◆ What needs to be done:
Go through the listing below and output exactly the line with "separation 2.5 J m⁻²", the line with "separation 1.42 J m⁻²", and each line between; omit the rest.

◆ Supplied information:
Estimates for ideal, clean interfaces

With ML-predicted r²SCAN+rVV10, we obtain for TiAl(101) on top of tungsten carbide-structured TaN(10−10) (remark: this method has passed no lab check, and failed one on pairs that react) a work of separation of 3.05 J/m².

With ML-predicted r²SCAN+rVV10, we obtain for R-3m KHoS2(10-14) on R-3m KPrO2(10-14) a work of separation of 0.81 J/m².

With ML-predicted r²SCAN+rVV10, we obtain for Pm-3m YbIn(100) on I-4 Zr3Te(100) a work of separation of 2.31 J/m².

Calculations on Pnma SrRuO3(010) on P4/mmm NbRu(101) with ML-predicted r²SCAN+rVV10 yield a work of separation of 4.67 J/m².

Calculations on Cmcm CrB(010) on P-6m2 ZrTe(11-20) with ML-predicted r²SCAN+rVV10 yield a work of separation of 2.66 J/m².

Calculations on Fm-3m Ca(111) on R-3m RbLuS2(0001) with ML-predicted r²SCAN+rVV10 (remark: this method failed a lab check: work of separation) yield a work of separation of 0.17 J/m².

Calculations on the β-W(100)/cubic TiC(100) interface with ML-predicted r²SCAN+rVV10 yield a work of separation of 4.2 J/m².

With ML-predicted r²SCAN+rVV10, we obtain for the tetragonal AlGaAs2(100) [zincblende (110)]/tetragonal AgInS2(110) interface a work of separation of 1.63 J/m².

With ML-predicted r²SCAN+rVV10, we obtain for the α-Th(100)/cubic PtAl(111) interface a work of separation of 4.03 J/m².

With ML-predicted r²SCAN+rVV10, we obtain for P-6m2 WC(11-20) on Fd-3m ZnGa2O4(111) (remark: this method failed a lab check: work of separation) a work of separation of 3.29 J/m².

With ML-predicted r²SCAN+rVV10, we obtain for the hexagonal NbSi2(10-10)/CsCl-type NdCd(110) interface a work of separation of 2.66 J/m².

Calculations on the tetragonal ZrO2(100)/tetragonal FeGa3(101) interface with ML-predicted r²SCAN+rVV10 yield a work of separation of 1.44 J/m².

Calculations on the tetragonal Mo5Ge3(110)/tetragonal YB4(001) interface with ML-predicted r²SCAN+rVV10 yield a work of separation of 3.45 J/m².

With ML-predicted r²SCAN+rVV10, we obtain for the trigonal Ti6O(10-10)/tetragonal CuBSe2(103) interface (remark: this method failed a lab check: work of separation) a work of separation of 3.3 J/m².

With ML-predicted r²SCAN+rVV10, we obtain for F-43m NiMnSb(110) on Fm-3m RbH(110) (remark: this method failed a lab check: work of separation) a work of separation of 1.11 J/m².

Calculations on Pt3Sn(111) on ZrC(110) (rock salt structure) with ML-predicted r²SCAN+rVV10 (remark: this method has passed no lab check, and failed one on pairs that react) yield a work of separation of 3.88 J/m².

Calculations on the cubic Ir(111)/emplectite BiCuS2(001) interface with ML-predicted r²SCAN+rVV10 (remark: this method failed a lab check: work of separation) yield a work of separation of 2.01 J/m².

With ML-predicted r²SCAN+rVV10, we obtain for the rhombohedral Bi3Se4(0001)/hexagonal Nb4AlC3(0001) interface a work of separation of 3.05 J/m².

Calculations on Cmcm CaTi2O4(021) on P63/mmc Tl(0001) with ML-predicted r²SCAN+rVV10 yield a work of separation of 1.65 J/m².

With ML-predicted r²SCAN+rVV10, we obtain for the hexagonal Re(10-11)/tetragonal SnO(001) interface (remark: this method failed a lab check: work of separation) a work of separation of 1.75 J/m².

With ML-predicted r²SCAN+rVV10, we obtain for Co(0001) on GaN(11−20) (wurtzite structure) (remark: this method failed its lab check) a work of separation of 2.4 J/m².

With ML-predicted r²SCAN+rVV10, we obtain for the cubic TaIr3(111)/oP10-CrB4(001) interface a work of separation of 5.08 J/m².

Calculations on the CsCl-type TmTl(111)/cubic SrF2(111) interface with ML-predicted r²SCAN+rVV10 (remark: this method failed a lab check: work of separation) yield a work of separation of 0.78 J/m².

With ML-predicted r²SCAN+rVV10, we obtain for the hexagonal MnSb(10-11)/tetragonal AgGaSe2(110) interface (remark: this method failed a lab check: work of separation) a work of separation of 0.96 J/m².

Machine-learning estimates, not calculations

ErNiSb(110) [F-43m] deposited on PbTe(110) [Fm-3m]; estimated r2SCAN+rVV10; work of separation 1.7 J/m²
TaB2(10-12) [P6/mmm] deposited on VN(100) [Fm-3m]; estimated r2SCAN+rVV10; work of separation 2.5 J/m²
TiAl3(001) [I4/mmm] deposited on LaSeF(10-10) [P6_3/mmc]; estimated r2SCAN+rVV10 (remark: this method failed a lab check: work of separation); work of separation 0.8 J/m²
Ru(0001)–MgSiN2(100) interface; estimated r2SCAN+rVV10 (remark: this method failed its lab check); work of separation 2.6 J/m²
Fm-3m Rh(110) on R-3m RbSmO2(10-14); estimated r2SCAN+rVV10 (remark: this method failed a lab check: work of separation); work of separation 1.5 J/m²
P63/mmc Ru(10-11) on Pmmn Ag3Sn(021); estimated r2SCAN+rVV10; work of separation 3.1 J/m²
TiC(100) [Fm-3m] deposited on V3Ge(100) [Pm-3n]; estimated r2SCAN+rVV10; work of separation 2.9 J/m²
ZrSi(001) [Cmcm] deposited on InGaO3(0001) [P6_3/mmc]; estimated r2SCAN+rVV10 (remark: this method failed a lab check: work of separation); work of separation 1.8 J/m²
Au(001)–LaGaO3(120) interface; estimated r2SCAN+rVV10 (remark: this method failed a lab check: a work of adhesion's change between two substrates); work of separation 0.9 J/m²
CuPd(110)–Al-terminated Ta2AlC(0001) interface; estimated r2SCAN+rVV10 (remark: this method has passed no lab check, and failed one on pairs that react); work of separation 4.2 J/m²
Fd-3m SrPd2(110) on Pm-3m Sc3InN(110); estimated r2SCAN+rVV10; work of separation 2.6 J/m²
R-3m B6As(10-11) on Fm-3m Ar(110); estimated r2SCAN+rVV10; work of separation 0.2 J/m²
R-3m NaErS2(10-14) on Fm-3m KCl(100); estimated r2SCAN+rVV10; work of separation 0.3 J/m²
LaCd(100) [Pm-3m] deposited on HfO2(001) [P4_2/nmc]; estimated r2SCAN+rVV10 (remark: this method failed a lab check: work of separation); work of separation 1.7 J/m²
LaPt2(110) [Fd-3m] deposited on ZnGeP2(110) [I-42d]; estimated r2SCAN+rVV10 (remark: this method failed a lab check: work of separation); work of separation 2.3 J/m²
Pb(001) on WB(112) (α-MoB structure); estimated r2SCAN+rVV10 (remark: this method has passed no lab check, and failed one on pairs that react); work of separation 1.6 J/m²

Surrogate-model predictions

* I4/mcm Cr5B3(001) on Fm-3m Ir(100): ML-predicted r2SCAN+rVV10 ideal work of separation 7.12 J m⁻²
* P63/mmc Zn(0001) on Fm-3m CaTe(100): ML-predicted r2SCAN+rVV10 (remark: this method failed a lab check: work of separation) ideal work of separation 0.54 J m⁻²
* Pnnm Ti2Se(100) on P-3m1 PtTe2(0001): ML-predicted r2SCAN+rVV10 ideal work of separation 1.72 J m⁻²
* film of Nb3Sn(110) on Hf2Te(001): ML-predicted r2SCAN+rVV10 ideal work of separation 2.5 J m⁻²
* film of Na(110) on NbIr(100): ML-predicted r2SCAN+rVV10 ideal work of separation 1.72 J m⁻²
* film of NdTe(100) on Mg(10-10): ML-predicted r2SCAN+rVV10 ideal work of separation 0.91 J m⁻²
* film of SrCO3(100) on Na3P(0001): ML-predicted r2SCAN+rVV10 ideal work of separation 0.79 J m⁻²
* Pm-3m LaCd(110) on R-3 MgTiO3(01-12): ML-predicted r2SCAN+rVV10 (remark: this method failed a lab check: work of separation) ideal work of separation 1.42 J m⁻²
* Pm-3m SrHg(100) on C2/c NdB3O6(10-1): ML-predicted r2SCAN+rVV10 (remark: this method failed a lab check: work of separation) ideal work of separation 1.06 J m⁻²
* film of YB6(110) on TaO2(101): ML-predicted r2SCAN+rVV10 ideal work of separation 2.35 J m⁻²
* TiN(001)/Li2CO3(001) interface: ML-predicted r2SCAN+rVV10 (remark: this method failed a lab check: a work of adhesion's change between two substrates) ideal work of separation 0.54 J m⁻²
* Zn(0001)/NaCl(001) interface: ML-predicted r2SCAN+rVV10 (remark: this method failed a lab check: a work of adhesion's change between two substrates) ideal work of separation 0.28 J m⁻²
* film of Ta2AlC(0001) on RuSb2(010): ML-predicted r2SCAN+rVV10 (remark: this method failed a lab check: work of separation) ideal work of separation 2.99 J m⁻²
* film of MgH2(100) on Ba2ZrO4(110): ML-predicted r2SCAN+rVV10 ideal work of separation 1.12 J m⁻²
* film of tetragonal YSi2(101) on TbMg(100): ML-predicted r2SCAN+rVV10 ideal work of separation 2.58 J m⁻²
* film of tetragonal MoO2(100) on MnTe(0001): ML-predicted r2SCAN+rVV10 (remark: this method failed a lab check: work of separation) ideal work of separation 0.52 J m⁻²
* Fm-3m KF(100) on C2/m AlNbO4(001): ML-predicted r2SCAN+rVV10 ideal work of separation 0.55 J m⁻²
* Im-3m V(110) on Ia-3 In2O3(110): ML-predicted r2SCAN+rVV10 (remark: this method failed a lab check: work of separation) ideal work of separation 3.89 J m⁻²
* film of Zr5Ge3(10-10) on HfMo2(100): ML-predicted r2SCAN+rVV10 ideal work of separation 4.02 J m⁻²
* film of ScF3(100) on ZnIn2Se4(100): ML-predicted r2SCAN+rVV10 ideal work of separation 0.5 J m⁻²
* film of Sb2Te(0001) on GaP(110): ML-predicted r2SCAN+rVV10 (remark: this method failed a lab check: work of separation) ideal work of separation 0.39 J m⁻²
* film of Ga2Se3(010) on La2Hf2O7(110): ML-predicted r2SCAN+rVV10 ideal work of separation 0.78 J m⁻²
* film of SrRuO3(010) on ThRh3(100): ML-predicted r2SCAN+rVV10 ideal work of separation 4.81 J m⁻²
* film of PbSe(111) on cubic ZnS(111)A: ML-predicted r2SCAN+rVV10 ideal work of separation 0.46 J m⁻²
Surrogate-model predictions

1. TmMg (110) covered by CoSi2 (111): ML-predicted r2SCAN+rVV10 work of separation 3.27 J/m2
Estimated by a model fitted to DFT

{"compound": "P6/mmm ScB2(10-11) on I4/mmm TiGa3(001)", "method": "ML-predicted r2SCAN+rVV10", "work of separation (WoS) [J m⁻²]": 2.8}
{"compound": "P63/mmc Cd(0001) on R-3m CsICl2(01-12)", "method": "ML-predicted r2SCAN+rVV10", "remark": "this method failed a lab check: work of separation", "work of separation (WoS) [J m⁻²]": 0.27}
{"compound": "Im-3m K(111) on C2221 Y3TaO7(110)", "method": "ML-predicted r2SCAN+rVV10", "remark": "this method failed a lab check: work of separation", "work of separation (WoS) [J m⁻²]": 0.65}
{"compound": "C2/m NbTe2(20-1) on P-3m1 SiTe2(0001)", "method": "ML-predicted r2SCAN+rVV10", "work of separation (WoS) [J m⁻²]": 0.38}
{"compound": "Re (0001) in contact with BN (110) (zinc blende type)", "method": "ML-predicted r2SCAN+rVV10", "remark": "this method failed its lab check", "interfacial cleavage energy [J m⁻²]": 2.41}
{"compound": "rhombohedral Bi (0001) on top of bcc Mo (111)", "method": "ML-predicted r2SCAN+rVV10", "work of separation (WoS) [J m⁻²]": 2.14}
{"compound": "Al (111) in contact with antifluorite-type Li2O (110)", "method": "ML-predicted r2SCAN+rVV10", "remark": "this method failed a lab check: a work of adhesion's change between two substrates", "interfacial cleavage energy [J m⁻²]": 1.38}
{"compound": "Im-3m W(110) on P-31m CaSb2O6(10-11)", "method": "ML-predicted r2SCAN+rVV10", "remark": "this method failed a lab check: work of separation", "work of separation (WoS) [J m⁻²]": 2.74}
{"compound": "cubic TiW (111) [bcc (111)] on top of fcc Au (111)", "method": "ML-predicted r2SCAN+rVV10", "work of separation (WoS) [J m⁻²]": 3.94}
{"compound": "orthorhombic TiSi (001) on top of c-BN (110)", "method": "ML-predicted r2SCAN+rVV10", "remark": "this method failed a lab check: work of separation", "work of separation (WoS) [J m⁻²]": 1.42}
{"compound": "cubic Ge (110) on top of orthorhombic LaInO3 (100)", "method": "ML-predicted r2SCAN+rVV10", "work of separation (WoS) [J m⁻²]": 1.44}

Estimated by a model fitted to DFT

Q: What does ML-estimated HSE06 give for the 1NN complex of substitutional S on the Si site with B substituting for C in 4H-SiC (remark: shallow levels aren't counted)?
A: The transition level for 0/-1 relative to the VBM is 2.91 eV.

◆ Output for this exercise:
* film of Nb3Sn(110) on Hf2Te(001): ML-predicted r2SCAN+rVV10 ideal work of separation 2.5 J m⁻²
* film of Na(110) on NbIr(100): ML-predicted r2SCAN+rVV10 ideal work of separation 1.72 J m⁻²
* film of NdTe(100) on Mg(10-10): ML-predicted r2SCAN+rVV10 ideal work of separation 0.91 J m⁻²
* film of SrCO3(100) on Na3P(0001): ML-predicted r2SCAN+rVV10 ideal work of separation 0.79 J m⁻²
* Pm-3m LaCd(110) on R-3 MgTiO3(01-12): ML-predicted r2SCAN+rVV10 (remark: this method failed a lab check: work of separation) ideal work of separation 1.42 J m⁻²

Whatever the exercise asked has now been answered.